**Exercise aim**
Copy each line that contains the string "intrinsic", taking them from the material.

BEGIN

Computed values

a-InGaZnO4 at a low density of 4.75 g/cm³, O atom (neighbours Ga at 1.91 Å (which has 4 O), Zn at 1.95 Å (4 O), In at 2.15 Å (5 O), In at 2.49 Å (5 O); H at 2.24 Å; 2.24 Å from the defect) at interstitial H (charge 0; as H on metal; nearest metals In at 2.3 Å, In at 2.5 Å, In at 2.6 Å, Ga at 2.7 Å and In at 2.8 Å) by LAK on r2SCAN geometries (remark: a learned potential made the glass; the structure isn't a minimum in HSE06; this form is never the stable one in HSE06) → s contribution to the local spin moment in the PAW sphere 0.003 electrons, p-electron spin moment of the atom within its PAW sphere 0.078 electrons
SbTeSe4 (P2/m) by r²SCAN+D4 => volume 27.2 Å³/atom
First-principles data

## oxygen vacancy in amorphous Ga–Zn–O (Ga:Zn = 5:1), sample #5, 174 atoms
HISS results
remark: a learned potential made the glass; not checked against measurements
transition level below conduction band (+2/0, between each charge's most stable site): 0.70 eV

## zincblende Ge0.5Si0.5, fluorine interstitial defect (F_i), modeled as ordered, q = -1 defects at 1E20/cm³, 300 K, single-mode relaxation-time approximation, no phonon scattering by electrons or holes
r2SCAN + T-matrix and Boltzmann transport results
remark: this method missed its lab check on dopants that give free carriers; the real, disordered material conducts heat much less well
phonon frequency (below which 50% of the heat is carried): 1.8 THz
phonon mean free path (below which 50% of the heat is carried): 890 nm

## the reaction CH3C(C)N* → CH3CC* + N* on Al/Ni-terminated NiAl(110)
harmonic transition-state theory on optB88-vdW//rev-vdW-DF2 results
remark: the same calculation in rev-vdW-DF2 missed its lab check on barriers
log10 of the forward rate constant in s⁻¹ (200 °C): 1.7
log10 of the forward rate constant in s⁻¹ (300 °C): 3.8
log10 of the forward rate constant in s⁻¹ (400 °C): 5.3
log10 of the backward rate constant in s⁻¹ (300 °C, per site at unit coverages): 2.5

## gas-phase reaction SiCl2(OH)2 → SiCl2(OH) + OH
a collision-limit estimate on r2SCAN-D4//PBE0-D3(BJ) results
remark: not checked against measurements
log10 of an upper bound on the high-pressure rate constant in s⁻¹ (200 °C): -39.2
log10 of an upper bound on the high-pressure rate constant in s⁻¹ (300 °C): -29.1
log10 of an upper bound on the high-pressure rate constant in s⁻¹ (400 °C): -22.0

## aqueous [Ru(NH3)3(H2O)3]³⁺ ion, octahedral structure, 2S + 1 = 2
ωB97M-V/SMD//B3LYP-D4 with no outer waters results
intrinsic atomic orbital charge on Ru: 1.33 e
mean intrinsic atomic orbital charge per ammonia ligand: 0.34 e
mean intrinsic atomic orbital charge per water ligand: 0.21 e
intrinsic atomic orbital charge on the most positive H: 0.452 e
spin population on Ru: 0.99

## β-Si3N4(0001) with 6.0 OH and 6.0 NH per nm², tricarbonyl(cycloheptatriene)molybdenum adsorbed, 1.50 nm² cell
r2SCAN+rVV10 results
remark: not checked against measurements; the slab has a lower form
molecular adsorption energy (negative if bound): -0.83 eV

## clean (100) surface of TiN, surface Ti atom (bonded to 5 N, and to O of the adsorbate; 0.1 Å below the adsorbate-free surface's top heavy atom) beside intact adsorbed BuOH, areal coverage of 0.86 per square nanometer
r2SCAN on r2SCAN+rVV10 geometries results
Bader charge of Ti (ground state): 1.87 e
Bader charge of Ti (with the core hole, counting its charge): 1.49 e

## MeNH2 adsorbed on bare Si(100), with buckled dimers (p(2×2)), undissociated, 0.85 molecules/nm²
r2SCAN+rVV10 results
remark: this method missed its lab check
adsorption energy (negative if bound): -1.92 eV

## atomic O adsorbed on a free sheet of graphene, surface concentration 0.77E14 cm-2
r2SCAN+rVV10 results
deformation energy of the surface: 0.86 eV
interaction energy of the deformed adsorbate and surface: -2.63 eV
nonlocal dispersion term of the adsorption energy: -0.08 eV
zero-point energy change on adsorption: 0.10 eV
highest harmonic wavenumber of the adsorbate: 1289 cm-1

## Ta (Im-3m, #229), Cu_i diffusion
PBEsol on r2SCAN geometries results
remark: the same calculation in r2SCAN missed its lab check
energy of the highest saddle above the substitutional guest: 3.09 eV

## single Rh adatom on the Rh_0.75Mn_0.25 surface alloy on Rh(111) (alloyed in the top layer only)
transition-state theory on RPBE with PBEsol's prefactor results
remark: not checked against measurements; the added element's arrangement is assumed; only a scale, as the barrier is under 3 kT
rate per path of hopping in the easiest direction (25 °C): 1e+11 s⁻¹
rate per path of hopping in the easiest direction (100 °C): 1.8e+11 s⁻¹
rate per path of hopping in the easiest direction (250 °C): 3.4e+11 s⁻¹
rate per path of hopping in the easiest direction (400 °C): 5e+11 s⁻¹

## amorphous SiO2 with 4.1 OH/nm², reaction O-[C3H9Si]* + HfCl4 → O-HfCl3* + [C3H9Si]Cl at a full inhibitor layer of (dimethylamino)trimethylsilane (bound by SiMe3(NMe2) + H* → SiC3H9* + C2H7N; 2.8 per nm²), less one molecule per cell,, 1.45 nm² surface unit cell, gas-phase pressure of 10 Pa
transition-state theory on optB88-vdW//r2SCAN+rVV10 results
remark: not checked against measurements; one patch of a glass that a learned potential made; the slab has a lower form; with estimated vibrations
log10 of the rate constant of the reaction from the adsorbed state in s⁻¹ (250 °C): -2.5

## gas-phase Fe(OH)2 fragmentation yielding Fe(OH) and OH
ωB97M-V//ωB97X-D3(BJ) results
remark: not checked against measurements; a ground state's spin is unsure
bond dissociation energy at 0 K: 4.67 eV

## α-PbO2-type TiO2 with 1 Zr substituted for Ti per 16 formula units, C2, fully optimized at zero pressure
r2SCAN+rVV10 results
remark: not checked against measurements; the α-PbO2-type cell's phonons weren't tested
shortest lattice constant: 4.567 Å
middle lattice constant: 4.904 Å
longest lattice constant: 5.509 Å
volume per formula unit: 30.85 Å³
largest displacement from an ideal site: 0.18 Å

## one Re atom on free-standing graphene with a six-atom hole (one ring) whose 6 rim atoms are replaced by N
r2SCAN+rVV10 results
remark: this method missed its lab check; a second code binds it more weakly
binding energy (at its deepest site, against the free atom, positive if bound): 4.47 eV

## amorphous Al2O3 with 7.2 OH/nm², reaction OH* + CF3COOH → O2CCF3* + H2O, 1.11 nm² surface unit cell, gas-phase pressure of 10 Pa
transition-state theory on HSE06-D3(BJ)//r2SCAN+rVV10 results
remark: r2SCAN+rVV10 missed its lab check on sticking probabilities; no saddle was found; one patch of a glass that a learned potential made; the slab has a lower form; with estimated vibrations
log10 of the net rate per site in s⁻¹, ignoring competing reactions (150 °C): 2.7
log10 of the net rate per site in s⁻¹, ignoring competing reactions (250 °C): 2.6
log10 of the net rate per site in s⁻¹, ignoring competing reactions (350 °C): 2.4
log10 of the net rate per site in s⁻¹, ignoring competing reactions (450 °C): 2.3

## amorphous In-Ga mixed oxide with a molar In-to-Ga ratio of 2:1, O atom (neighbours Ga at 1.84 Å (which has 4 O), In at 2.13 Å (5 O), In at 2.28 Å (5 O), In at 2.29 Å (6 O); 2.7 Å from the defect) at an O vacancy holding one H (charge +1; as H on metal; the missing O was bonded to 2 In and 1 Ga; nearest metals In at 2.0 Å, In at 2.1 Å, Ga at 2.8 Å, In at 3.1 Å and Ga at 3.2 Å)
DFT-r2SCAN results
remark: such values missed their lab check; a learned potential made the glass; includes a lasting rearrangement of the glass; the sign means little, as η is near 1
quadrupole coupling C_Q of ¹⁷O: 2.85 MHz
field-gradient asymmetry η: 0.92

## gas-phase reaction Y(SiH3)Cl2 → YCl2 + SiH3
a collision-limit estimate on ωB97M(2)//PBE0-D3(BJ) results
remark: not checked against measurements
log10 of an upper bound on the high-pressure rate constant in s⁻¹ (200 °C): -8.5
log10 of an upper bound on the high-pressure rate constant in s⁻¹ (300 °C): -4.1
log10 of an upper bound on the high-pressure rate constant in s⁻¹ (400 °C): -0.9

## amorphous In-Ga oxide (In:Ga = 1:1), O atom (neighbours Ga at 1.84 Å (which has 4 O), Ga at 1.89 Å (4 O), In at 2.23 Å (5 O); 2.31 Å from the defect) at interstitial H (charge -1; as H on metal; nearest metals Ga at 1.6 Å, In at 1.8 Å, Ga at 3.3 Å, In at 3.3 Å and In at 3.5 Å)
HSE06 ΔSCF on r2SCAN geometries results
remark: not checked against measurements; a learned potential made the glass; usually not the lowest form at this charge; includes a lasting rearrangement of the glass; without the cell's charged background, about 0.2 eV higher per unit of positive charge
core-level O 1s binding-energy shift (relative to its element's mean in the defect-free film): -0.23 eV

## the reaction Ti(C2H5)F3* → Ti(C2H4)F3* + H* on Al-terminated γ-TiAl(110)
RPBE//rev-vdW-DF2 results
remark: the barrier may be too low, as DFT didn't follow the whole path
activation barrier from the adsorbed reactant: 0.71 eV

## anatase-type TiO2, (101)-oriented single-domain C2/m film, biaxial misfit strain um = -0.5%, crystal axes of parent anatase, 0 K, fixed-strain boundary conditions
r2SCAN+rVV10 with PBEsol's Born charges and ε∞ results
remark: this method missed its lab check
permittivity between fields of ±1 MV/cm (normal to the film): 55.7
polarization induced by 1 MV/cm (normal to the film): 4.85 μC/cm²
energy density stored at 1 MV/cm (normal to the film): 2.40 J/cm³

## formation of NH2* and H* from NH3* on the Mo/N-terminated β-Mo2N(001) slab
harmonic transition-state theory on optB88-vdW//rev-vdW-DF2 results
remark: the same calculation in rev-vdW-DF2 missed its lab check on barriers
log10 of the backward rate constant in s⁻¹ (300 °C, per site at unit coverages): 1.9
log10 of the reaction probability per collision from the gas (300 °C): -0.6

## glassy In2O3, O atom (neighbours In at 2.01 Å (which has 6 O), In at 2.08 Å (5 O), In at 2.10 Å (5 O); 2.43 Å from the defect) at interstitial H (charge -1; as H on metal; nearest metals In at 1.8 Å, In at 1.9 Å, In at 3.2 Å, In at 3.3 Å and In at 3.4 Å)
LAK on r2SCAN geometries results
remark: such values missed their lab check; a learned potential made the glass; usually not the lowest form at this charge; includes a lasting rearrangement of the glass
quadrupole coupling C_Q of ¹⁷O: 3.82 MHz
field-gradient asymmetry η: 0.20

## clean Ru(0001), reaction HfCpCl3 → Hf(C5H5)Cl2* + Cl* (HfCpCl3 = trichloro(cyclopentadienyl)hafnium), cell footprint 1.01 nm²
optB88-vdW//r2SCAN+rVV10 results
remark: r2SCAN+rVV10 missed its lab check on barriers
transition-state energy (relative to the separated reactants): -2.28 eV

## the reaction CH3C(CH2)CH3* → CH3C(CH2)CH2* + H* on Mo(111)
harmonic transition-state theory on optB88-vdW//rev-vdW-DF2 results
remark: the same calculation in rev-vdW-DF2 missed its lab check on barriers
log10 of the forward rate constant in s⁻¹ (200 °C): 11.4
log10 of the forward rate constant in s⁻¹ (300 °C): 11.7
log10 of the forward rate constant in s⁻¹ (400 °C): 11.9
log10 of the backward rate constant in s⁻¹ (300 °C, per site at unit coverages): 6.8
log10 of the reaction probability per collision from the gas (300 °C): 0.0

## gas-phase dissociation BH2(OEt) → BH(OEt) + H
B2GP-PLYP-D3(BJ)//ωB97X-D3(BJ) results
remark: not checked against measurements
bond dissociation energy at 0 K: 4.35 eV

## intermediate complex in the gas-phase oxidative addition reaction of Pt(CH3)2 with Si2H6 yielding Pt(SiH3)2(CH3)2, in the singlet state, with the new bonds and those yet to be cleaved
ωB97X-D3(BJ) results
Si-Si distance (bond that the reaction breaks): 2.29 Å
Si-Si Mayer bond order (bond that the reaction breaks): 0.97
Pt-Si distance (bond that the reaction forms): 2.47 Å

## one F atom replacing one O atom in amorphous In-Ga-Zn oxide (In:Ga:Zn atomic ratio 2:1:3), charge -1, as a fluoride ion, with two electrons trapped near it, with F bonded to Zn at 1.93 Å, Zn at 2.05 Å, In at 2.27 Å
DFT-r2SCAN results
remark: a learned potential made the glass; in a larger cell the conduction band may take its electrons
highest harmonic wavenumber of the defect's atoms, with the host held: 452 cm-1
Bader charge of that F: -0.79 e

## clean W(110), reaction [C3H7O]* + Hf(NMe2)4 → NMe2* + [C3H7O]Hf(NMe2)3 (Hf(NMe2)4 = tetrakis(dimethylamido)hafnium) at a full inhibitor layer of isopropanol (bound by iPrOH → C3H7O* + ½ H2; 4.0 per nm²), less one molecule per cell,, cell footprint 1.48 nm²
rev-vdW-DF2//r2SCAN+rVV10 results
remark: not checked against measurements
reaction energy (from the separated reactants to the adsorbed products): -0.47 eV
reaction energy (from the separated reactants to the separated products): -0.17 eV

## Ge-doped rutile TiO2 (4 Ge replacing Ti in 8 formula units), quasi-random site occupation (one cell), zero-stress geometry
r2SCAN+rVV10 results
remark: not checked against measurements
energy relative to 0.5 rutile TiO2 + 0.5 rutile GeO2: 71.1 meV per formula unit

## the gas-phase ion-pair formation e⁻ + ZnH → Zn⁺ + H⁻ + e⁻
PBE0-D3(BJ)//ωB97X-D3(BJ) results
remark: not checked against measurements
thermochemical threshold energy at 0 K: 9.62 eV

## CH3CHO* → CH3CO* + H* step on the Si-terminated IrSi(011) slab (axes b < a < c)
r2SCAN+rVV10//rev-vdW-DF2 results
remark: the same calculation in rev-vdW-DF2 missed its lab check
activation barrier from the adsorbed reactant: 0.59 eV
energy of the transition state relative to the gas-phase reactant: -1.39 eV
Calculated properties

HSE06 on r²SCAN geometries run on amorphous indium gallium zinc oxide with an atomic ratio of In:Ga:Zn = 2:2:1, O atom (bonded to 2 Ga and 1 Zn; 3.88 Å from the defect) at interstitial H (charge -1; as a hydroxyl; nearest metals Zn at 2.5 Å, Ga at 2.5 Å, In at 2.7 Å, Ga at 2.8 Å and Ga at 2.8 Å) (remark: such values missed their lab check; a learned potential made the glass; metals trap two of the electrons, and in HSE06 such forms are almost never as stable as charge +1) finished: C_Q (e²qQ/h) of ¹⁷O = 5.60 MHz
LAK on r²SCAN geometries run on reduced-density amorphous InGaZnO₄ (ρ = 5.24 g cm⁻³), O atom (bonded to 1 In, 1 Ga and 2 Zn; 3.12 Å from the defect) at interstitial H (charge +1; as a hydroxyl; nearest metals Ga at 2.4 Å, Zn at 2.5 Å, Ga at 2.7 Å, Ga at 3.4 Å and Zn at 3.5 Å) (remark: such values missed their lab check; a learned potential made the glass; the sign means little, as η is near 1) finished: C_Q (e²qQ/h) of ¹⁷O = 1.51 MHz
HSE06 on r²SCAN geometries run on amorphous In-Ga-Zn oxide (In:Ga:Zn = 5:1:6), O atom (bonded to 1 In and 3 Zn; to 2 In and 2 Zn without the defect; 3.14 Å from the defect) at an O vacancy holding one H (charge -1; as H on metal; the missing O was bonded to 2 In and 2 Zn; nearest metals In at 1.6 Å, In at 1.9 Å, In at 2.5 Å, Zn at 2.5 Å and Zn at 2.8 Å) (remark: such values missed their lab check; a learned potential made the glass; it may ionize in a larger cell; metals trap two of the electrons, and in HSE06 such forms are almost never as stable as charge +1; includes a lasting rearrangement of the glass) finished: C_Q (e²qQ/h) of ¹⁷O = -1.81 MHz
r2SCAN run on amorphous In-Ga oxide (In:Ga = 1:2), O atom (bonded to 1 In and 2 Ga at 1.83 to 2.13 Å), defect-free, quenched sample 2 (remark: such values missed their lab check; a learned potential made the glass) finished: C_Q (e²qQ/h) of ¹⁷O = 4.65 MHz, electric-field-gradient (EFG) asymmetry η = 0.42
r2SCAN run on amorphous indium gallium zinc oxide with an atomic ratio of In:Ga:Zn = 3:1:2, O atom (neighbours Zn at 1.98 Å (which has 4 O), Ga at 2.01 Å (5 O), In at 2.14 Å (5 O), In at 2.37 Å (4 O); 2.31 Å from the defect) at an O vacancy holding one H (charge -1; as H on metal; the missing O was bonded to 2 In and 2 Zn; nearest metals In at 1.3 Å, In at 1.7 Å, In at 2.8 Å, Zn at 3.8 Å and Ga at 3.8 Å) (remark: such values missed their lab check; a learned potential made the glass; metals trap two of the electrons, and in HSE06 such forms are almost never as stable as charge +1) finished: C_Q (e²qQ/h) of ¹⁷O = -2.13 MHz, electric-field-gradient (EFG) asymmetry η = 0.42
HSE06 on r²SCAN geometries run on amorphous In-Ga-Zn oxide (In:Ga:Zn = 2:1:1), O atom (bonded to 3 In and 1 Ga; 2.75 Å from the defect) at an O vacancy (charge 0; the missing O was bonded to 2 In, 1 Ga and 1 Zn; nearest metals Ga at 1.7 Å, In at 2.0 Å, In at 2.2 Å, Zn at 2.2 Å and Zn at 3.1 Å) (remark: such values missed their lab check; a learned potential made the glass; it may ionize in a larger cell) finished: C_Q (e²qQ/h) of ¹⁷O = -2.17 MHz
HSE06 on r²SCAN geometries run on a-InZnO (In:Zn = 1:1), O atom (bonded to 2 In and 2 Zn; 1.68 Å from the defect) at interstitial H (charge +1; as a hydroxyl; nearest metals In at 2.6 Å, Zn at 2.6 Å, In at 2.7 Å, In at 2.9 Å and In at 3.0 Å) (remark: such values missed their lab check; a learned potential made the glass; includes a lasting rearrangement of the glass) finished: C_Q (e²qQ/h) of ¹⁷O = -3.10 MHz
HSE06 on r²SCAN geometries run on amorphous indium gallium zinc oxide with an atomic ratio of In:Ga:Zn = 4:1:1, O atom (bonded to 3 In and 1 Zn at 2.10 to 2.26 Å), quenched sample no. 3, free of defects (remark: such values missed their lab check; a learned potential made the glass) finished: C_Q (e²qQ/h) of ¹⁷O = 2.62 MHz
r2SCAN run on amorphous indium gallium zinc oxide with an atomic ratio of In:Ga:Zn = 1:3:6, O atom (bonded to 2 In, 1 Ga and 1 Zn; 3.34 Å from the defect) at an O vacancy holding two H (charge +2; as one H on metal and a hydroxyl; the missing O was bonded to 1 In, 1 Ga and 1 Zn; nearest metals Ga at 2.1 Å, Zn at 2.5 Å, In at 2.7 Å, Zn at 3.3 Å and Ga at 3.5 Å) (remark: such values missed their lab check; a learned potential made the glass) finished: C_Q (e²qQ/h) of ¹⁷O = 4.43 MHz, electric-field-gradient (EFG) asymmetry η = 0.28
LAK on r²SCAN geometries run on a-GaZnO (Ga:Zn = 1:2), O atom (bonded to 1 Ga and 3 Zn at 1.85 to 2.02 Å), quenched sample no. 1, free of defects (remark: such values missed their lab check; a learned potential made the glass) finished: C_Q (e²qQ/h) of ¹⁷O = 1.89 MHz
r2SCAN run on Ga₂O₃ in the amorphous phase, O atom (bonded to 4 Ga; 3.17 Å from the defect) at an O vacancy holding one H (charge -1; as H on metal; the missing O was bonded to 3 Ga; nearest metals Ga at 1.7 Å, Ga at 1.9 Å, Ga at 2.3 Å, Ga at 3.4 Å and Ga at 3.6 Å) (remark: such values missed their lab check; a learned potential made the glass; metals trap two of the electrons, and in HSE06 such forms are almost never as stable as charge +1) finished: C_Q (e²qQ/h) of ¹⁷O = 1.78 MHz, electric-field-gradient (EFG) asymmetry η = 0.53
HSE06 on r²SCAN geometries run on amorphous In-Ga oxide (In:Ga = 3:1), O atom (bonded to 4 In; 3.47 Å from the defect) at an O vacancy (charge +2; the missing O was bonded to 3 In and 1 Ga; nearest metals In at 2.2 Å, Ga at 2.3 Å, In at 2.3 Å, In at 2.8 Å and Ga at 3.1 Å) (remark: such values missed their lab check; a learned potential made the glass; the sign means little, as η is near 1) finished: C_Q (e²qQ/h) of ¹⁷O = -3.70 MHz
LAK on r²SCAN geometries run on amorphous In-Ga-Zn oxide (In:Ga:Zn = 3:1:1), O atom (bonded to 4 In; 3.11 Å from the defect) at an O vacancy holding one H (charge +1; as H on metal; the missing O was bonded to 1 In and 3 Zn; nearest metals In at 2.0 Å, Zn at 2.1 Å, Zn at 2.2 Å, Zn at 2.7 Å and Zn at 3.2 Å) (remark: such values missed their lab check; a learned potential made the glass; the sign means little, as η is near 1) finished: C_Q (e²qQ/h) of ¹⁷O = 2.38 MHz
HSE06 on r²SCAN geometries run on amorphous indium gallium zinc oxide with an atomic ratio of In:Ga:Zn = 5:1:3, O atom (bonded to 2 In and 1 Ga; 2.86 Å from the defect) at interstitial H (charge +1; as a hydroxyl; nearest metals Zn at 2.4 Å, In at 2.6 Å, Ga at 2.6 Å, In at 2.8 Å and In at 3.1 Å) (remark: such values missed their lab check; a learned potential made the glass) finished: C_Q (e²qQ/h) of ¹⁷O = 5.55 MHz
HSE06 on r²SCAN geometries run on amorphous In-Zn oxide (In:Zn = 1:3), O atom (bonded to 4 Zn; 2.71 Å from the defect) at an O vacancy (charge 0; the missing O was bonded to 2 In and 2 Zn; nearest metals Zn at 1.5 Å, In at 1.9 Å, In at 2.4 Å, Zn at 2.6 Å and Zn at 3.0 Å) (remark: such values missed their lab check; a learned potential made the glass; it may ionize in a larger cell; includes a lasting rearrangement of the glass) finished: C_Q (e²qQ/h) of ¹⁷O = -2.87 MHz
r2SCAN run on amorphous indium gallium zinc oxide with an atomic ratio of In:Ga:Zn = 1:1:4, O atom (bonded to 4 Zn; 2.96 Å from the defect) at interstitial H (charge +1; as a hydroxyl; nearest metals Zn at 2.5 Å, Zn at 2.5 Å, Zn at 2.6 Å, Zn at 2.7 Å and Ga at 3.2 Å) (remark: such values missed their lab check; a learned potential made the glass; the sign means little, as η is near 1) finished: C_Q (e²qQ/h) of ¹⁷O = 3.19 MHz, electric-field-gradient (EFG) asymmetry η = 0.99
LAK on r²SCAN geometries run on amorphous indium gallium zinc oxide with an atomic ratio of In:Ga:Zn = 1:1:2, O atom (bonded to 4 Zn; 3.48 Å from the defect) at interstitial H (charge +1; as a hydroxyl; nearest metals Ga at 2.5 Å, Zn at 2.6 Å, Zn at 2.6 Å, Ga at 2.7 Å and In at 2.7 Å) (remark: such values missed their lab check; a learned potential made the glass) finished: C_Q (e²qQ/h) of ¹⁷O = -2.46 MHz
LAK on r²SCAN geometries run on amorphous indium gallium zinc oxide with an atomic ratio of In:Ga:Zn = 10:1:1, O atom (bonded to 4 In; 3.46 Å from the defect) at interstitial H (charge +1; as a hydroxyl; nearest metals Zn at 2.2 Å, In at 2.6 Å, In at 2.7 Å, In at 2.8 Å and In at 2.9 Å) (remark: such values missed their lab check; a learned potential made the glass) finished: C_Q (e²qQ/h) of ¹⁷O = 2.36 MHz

END

**Reply to the exercise**
intrinsic atomic orbital charge on Ru: 1.33 e
mean intrinsic atomic orbital charge per ammonia ligand: 0.34 e
mean intrinsic atomic orbital charge per water ligand: 0.21 e
intrinsic atomic orbital charge on the most positive H: 0.452 e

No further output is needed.